> _ASSIGNED TASK_: Reproduce verbatim, line by line, everything from the line containing "gas-phase ion-pair formation" to the last line of the listing below; add nothing.
--- --- ---
First-principles data

Calculations on a (010)-oriented surface of intermetallic CoCu4Al5 [C2/m] (4.0 Å slab) with HISS yield an average DOS within approximately ±0.2 eV of the Fermi level of 0.308 states/eV per atom, a spin polarisation in the vicinity of the Fermi level of 0.47 % and a largest single-site spin moment (m_max) of 1.837 μ_B. Calculations on neutral Al_Sn in intermetallic Pt9AlSn2 [P4/mmm] (24-atom simulation cell) with DFT (r2SCAN) yield an average outward relaxation of the first-neighbor shell around the defect of -0.043 angstrom and a maximum host-atom displacement of 0.072 angstrom.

Computed values

According to HSE06@PBE, BaLa2O6Zr (space group P2_1/c, #14) has a calculated min. direct gap of 4.029 eV.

Computed values

surface-fluorinated α-Al₂O₃(0001), 15.3 F nm⁻², ligand transfer F* + SiCl4 → Cl* + SiFCl3, which hands Cl to a top Al atom (originally bonded to 3 O and 3 F), 1.37 nm² cell / RPBE//r²SCAN+rVV10 (remark: not checked against measurements; a surface atom is also pulled from its site) / energy of reaction from the isolated reactants to the adsorbed products, without desorption 1.85 eV
gaseous Ni(dmamp)2, name: bis(1-dimethylamino-2-methyl-2-propoxo)nickel / ωB97M-V//ωB97X-D3(BJ) (remark: not checked against measurements) / IP_vert 6.70 eV / AIE 6.38 eV / adiabatic electron affinity (EA_a) 0.19 eV / anion VDE 0.68 eV
Zn-doped InAs (F-43m, 2.8×10²⁰ cm⁻³, 1.56% of In sites substituted), periodic array of neutral dopants, at the undoped r2SCAN+rVV10 lattice, no spin-orbit coupling / DFT (r2SCAN) (remark: not checked against measurements) / shift of the valence band maximum on doping, referenced to the host atomic cores 0.029 eV / unfolded spectral weight of the valence band maximum 99 % / atom-projected weight of Zn at the valence band edge E_V 0.8 % / CBM energy of the doped crystal relative to the pristine CBM, after alignment at the host cores 0.028 eV / Bloch character retained by the conduction band edge 100 % / projection of the CBM state onto Zn 0.6 %
tungsten in Im-3m, in shear on (110) along [1-11], other stresses relaxed / DFT (r2SCAN) / E_strain at shear strain γ = 1.4% 1.7 meV per atom / E_strain at shear strain γ = 3.5% 10.4 meV per atom / E_strain at shear strain γ = 7% 40.1 meV per atom / E_strain at shear strain γ = 10.5% 86.7 meV per atom / E_strain at shear strain γ = 14% 145.7 meV per atom / E_strain at shear strain γ = 17.5% 210.9 meV per atom
Zn-Ta codoped zincblende AlN with 25% and 12.5% of the cations replaced, respectively, stress-free, one quasi-random Al30Zn12Ta6N48 cell / DFT (LDA) (remark: not checked against measurements) / total energy difference with respect to the wurtzite phase 59.2 meV per formula unit
gaseous Co(tmeda), name: (tetramethylethylenediamine)cobalt / B2GP-PLYP-D3(BJ)//ωB97X-D3(BJ) (remark: not checked against measurements; a ground state's spin is unsure; an electronic state is unsure) / AIE 3.83 eV / EA_ad (anion is a loosely bound fragment complex) 0.48 eV
SiHF₃ adsorbed on the Si-terminated (112) surface of tetragonal WSi₂ / rev-vdW-DF2 (remark: this method missed its lab check) / adsorbate binding energy (negative = attractive) -0.23 eV / energy of formation from HF(g), SiH₄(g) and H₂(g) -4.14 eV
Ge(001)-(2×1) with no spectator adsorbates around the reaction site, reaction SiH2* → SiH* + H* (decomposition of an adsorbed fragment; the group's H moves to a surface Ge atom that is bonded to its site) bridging neighbouring atoms of two dimers in one row (Ge and Ge), 2.56 nm² cell / transition-state theory on rev-vdW-DF2//r²SCAN+rVV10 (remark: r2SCAN+rVV10 missed its lab check on barriers) / log10(k/s⁻¹) at 300 °C 4.4 / log10(k/s⁻¹) at 400 °C 5.7 / log10(k/s⁻¹) at 500 °C 6.7
B-Ta2O5 in C2/c, Mg on Ta's site, with the pure elements as reservoirs / rev-vdW-DF2 with HSE06 band edges (remark: not checked against measurements) / formation energy for E_F in the middle of the band gap 4.45 eV / most stable charge state with the Fermi level at midgap -3 e
Au adatom on Mo(110), unreacted with the surface / r²SCAN+rVV10 (remark: this method missed its lab check) / atomic binding energy to the surface, referenced to the atom in vacuum (positive if bound) 4.14 eV
silicon, aluminum-indium pair (AlSi–InSi), charge -1, spin 1/2, about C3v symmetry, nucleus: Al with 3 Si at 2.39 to 2.40 Å and 1 In at 2.71 Å, part of the defect and with the most spin / hybrid DFT (HSE06) (remark: the isotropic part lacks core polarization) / isotropic hyperfine parameter a for ²⁷Al 40.5 MHz / axial hyperfine coupling constant b of ²⁷Al with A∥ = a + 2b 31.8 MHz
gaseous RhHF2, name: difluorohydridorhodium / r²SCAN-D4//ωB97X-D3(BJ) (remark: the singlet is spin-contaminated, so the true gap is probably about twice this) / E(singlet) − E(triplet) 0.32 eV
homogeneous gas reaction in which WOCl₄ and SiH₂I₂ swap ligands to yield WOCl₃I and SiH₂ClI / transition-state theory with Eckart tunneling on ωB97M-V//ωB97X-D3(BJ) (remark: not checked against measurements) / common logarithm of the limiting high-pressure reaction probability per collision at 100 °C -16.8 / common logarithm of the limiting high-pressure reaction probability per collision at 200 °C -14.5 / common logarithm of the limiting high-pressure reaction probability per collision at 300 °C -13.0 / common logarithm of the limiting high-pressure reaction probability per collision at 400 °C -11.9
a Si dangling bond (backed by two O and one Si) near the interface of SiO2 on Si(001) (model 2), 0.9 Å into the amorphous SiO2 from interface 1, total charge 0, reaction: Si• + H2 → Si-H + H / LC-ωPBE + transition-state theory with a kT/h prefactor (remark: one path at one site in one model; an end point may not be fully relaxed; the same calculation in HSE06 missed its lab check) / log10 of the ZPE-corrected forward rate constant in s⁻¹ at 125 °C 3.7 / log10 of the ZPE-corrected forward rate constant in s⁻¹ at 400 °C 7.7
bixbyite indium oxide in Ia-3, selenium atom occupying an oxygen lattice site (SeO) / hybrid DFT (HSE06) / d_min(Se–In), q = 0 2.41 angstrom / distance of the Se atom from the lattice site, charge 0 0.29 angstrom
gaseous FeCp(SiH3)(CO), name: carbonyl(cyclopentadienyl)(silyl)iron / ωB97X-D3(BJ) / energy of zero-point vibrations 3.231 eV
gaseous RuF2, name: ruthenium difluoride / PBE0-D3(BJ)//ωB97X-D3(BJ) (remark: not checked against measurements) / IP_vert 10.53 eV / AIE 10.31 eV / electron affinity at the fixed neutral geometry 1.76 eV / adiabatic electron affinity (EA_a) 1.82 eV / anion VDE 1.95 eV
cobalt disilicide in Fm-3m, fluorite-type structure, in compression along [100], other stresses relaxed / DFT (r2SCAN) (remark: past the first instability in r2SCAN) / length of the most stretched Si–Si bond at 26% compressive strain 2.954 angstrom / length of the most stretched Si–Si bond at 28% compressive strain 2.995 angstrom / length of the most stretched Si–Si bond at 30% compressive strain 3.038 angstrom
amorphous In-Ga-Zn oxide (In:Ga:Zn = 4:1:1), In atom (neighbours O at 2.05, 2.06, 2.06 and 2.32 Å; H at 2.35 Å; nearest metal Ga at 3.15 Å; 2.35 Å from the defect) at an O vacancy holding one H (charge 0; as H on metal; the missing O was bonded to 3 In and 1 Ga; nearest metals In at 2.1 Å, In at 2.4 Å, Ga at 2.6 Å, In at 3.0 Å and In at 3.0 Å) / LAK on r²SCAN geometries (remark: a learned potential made the glass; this form is never the stable one in HSE06) / s-projected atomic spin population (PAW sphere) 0.008 electrons / p-electron spin moment of the atom within its PAW sphere 0.028 electrons / d component of the site-projected spin magnetisation (PAW sphere) 0.014 electrons
wurtzite-structure AlN containing 25 at.% calcium and 25 at.% hafnium relative to total cations, stress-free, one quasi-random Al24Ca12Hf12N48 cell, lowest unconstrained path found for polarization reversal in 48 formula units / r²SCAN+rVV10 / transition-state volume per cation 25.97 Å^3 / saddle-point c/a ratio 1.469 / theoretical E_gap (at the transition state) 1.82 eV
HfO₂ in the tetragonal P42/nmc structure with Y replacing 6.25% of the cations, charge-balanced by vacancies on 1.56% of the O sites, stress-free, one quasi-random Hf30Y2O63 cell / hybrid DFT (HSE06) (remark: not checked against measurements; the tetragonal cell is distorted, and is tetragonal only on average) / smallest pseudocubic lattice constant 5.080 angstrom / intermediate pseudocubic lattice constant 5.101 angstrom / largest pseudocubic lattice parameter 5.179 angstrom
titanium monosilicide in Pnma, vacancy on the silicon sublattice (VSi) / DFT (r2SCAN) (remark: not checked against measurements; uses lower magnetic states in which it wasn't relaxed) / activation volume of migration along the b axis 0.0 Å^3 / Vineyard attempt frequency along b 8.0 THz / unstable-mode frequency (magnitude) at the saddle point for diffusion along the b axis 4.6 THz
Ga₂O₃ with an amorphous structure, Ga atom (bonded to 5 O; 2.84 Å from the defect) at interstitial H (charge -1; as H on metal; nearest metals Ga at 1.6 Å, Ga at 2.0 Å, Ga at 2.7 Å, Ga at 2.8 Å and Ga at 3.2 Å) / LAK on r²SCAN geometries (remark: such values missed their lab check; a learned potential made the glass; usually not the lowest form at this charge) / ⁷¹Ga quadrupolar coupling constant C_Q 17.5 MHz
free-standing monolayer 2H-WSe2 / rev-vdW-DF2 / theoretical bandgap energy (E_g) 1.60 eV
Pca21-phase ZrO₂ doped with 3.12% La and 3.12% Ga (cation-site basis) and containing 1.56% compensating O vacancies (O-site basis), stress-free, one quasi-random Zr30LaGaO63 cell, uniform polarization reversal through the tetragonal structure / r²SCAN+rVV10 / transition-state volume per cation 34.28 Å^3 / theoretical E_gap (at the transition state) 3.97 eV
initially bare NiSi(010), in the setting Pnma, whose b is the shortest axis, after adsorbing 10.6 I per nm², reaction I(g) → I(surface), 1.13 nm² cell / rev-vdW-DF2//r²SCAN+rVV10 (remark: not checked against measurements; a rebuilt layer, which a real surface needn't reach; the starting surface has a lower form) / mean ΔE_rxn from zero up to this coverage -2.13 eV
Cl substituting for Sc at the coincidence interface of Al₃Sc(111) with Ti-terminated TiN(111), one solute atom per 0.87 nm², matched at 1:4 surface cells, rotated by 0°, TiN strained by -3.4% and -3.4% / DFT (r2SCAN) (remark: not checked against measurements; an idealized interface, with no sites tried inside the TiN; the conductor would break within itself first) / E_seg^FS, substitutional solute from bulk Al₃Sc to the Al₃Sc fracture surface (negative = bound) -3.28 eV
CHCC/Co(0001) / rev-vdW-DF2 (remark: this method missed its lab check) / E_form using CH₄ gas and H₂ gas as references 4.25 eV
gaseous tetramethoxohafnium (Hf(OMe)4), O atom (bonded to C and Hf; one of 4 alike), isolated molecule / r²SCAN ΔSCF on r²SCAN+rVV10 geometries (remark: its lab check passed, but lacked some of these elements) / O 1s core-electron binding energy (CEBE) relative to vacuum after calibration to a single measured line 536.89 eV / ΔBE(O 1s) vs. gas-phase H₂O (reference O bonded to 2 H) -3.01 eV / initial-state term of ΔE_B(O 1s) relative to O attached to 2 H in H₂O gas -0.75 eV / screening contribution to the O 1s binding energy shift with respect to O bound to 2 H atoms in gaseous H₂O -2.26 eV
gas-phase oxidative addition Pt(CH3)2(cod) + CH4 → PtH(CH3)3(cod), cod: 1,5-cyclooctadiene / r²SCAN-D4//ωB97X-D3(BJ) (remark: the same calculation in ωB97M-V missed its lab check on activation energies) / enthalpy barrier at 298 K with respect to the free reactants on the singlet potential energy surface 196.5 kJ mol⁻¹
gas-phase ion-pair formation e⁻ + SiEt(OMe)2 → Si(OMe)2⁺ + C2H5⁻ + e⁻ / PBE0-D3(BJ)//ωB97X-D3(BJ) (remark: not checked against measurements) / thermodynamic threshold (T = 0 K) 10.43 eV
the gas-phase dissociative electron attachment e⁻ + AlHBr2 → AlHBr⁻ + Br / ωB97M-V//ωB97X-D3(BJ) (remark: not checked against measurements) / thermodynamic threshold (T = 0 K) 2.54 eV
--- --- ---
> _ANSWER BOX_:
gas-phase ion-pair formation e⁻ + SiEt(OMe)2 → Si(OMe)2⁺ + C2H5⁻ + e⁻ / PBE0-D3(BJ)//ωB97X-D3(BJ) (remark: not checked against measurements) / thermodynamic threshold (T = 0 K) 10.43 eV
the gas-phase dissociative electron attachment e⁻ + AlHBr2 → AlHBr⁻ + Br / ωB97M-V//ωB97X-D3(BJ) (remark: not checked against measurements) / thermodynamic threshold (T = 0 K) 2.54 eV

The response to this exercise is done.